■ The problem
Spot each line in the data below containing "polarised" and copy it.

[Saved data entries]
►

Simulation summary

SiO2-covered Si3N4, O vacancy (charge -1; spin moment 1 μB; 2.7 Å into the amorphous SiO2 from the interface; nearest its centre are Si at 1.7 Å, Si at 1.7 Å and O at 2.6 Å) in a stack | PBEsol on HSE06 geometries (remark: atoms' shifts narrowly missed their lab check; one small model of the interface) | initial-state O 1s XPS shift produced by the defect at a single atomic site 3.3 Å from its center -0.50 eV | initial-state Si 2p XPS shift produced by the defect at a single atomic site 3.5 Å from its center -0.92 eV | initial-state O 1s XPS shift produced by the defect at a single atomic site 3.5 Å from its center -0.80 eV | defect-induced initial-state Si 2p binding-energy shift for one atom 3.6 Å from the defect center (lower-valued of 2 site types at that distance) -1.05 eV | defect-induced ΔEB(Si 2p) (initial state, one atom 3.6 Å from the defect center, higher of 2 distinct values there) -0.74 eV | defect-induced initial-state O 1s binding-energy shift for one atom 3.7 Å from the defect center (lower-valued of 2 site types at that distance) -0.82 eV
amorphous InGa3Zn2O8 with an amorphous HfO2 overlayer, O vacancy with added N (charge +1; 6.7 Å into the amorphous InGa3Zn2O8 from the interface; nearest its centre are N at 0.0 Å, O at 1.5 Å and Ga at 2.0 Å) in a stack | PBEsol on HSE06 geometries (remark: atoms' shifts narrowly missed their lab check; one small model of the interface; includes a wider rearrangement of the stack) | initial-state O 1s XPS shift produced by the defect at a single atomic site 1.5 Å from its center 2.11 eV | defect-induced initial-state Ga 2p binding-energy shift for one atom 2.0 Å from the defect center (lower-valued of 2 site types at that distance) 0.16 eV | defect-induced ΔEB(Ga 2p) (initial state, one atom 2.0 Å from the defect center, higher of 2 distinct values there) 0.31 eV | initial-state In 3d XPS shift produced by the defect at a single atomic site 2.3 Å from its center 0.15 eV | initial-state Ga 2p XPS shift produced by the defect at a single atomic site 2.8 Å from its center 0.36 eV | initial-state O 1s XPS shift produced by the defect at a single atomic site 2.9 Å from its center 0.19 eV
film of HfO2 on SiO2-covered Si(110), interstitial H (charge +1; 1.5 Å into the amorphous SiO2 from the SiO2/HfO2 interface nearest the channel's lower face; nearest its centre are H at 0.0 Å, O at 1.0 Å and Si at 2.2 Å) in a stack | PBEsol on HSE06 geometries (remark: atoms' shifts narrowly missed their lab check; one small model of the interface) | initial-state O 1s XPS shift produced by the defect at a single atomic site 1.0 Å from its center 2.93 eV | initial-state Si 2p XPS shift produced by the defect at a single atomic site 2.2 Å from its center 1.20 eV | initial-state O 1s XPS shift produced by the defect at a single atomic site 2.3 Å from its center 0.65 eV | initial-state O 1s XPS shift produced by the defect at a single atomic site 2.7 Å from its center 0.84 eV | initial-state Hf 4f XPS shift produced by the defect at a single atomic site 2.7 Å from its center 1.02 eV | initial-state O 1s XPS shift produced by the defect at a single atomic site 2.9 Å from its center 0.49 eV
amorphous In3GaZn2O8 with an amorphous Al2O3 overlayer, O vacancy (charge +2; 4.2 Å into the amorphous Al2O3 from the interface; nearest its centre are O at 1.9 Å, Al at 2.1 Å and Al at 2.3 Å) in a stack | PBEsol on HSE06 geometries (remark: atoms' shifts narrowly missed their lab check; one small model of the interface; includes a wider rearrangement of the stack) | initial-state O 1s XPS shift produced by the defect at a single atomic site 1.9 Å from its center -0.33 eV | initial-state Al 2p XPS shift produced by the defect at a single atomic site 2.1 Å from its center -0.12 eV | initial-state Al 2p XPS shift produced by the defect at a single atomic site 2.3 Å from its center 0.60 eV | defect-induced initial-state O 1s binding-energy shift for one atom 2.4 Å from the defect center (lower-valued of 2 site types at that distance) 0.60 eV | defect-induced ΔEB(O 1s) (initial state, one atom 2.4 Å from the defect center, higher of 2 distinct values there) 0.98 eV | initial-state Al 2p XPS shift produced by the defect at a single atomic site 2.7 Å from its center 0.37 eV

◄
►

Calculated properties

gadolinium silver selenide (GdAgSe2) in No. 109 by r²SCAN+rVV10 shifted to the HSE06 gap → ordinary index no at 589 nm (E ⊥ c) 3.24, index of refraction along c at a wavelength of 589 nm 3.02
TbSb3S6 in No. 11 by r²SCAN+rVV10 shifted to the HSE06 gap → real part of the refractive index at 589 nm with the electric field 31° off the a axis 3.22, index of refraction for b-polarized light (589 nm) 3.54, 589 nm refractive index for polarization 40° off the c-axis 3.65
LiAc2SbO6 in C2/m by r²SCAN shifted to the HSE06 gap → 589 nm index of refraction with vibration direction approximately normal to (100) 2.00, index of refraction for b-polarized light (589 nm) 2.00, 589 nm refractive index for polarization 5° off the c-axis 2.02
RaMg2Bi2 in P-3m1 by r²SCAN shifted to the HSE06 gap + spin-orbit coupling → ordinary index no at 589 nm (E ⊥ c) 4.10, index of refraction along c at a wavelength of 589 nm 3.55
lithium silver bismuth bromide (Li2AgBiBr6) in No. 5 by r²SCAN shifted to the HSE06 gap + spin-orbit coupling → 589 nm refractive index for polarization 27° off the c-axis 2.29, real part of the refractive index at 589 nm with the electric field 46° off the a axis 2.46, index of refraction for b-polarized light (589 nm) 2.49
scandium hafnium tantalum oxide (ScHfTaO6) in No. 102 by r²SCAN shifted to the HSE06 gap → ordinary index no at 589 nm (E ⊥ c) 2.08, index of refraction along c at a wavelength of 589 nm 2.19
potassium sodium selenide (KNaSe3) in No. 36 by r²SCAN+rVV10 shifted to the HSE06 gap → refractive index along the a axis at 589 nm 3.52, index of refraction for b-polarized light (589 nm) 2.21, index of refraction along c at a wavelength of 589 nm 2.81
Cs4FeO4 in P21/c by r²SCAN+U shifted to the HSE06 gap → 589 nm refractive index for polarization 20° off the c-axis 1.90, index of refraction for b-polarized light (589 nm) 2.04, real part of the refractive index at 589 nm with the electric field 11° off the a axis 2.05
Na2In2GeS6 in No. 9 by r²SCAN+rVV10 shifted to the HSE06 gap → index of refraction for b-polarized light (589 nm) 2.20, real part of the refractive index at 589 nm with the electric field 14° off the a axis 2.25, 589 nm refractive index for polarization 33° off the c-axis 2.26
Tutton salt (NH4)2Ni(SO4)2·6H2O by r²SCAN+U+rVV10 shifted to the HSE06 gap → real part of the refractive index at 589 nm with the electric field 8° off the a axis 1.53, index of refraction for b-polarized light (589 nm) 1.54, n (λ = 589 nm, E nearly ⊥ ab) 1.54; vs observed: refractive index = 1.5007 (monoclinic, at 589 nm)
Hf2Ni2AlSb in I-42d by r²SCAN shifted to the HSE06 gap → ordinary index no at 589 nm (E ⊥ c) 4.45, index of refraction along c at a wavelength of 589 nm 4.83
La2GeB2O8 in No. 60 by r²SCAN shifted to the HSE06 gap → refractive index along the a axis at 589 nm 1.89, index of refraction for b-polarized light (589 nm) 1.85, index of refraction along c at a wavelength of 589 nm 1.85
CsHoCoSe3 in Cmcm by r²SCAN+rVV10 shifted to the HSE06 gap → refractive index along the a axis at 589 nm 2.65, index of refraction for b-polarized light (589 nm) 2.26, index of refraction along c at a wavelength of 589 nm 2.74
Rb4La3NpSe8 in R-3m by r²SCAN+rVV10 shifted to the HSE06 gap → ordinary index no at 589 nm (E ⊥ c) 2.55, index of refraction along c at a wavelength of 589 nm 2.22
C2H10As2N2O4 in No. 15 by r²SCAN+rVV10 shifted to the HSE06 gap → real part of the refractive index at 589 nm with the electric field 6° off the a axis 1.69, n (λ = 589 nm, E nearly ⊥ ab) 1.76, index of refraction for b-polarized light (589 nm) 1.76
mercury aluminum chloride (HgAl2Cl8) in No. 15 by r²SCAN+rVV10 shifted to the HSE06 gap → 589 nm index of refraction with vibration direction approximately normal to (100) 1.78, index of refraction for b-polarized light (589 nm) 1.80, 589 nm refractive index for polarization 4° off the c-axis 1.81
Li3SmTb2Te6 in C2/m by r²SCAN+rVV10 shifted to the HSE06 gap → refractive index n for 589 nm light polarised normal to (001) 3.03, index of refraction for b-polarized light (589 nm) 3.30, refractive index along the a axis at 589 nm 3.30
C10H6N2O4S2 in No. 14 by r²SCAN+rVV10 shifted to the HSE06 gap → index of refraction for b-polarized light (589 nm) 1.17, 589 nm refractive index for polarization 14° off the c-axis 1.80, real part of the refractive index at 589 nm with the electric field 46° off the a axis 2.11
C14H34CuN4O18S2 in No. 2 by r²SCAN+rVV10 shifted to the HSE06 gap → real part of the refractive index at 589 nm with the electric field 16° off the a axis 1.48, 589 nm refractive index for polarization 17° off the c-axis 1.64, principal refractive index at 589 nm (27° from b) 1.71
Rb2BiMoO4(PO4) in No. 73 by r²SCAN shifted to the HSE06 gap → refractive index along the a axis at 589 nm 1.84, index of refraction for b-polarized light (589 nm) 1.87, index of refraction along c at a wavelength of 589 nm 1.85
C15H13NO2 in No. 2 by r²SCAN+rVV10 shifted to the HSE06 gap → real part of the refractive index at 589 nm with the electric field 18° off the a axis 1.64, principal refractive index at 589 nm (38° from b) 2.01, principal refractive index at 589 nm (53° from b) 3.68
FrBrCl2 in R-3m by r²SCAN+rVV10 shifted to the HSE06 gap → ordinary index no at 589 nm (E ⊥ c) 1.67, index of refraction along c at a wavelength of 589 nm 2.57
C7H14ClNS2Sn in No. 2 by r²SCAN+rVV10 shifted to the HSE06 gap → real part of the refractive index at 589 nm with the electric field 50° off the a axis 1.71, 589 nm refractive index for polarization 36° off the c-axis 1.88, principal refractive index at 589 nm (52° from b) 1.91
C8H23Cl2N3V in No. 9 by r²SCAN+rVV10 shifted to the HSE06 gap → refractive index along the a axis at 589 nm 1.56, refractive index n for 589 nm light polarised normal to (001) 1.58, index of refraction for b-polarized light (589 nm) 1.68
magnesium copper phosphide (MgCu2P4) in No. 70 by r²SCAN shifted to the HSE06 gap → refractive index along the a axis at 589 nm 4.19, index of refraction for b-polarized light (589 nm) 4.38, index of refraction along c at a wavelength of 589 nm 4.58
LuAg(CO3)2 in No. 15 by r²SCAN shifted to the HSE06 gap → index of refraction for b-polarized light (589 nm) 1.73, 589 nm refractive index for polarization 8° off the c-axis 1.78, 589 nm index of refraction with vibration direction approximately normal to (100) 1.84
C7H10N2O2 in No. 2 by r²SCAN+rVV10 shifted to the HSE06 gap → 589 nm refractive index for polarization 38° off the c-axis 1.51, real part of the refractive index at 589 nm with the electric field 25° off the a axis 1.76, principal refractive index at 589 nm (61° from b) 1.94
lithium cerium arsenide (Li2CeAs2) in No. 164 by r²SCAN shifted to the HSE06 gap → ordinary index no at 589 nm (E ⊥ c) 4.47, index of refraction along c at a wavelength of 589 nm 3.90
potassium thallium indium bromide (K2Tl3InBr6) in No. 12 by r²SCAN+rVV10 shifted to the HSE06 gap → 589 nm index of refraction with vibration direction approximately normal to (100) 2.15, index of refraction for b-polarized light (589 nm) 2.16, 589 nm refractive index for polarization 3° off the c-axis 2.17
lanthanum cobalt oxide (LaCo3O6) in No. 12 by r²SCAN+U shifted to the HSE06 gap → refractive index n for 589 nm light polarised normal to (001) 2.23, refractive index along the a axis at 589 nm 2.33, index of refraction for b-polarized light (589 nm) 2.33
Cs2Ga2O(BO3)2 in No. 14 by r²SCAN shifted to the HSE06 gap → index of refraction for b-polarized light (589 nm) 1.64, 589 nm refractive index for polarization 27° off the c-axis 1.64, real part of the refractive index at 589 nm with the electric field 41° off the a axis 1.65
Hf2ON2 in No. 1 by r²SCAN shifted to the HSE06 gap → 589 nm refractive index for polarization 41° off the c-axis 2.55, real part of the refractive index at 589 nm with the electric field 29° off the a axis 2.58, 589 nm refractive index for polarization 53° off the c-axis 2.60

◄

■ Task answer
Li3SmTb2Te6 in C2/m by r²SCAN+rVV10 shifted to the HSE06 gap → refractive index n for 589 nm light polarised normal to (001) 3.03, index of refraction for b-polarized light (589 nm) 3.30, refractive index along the a axis at 589 nm 3.30
C8H23Cl2N3V in No. 9 by r²SCAN+rVV10 shifted to the HSE06 gap → refractive index along the a axis at 589 nm 1.56, refractive index n for 589 nm light polarised normal to (001) 1.58, index of refraction for b-polarized light (589 nm) 1.68
lanthanum cobalt oxide (LaCo3O6) in No. 12 by r²SCAN+U shifted to the HSE06 gap → refractive index n for 589 nm light polarised normal to (001) 2.23, refractive index along the a axis at 589 nm 2.33, index of refraction for b-polarized light (589 nm) 2.33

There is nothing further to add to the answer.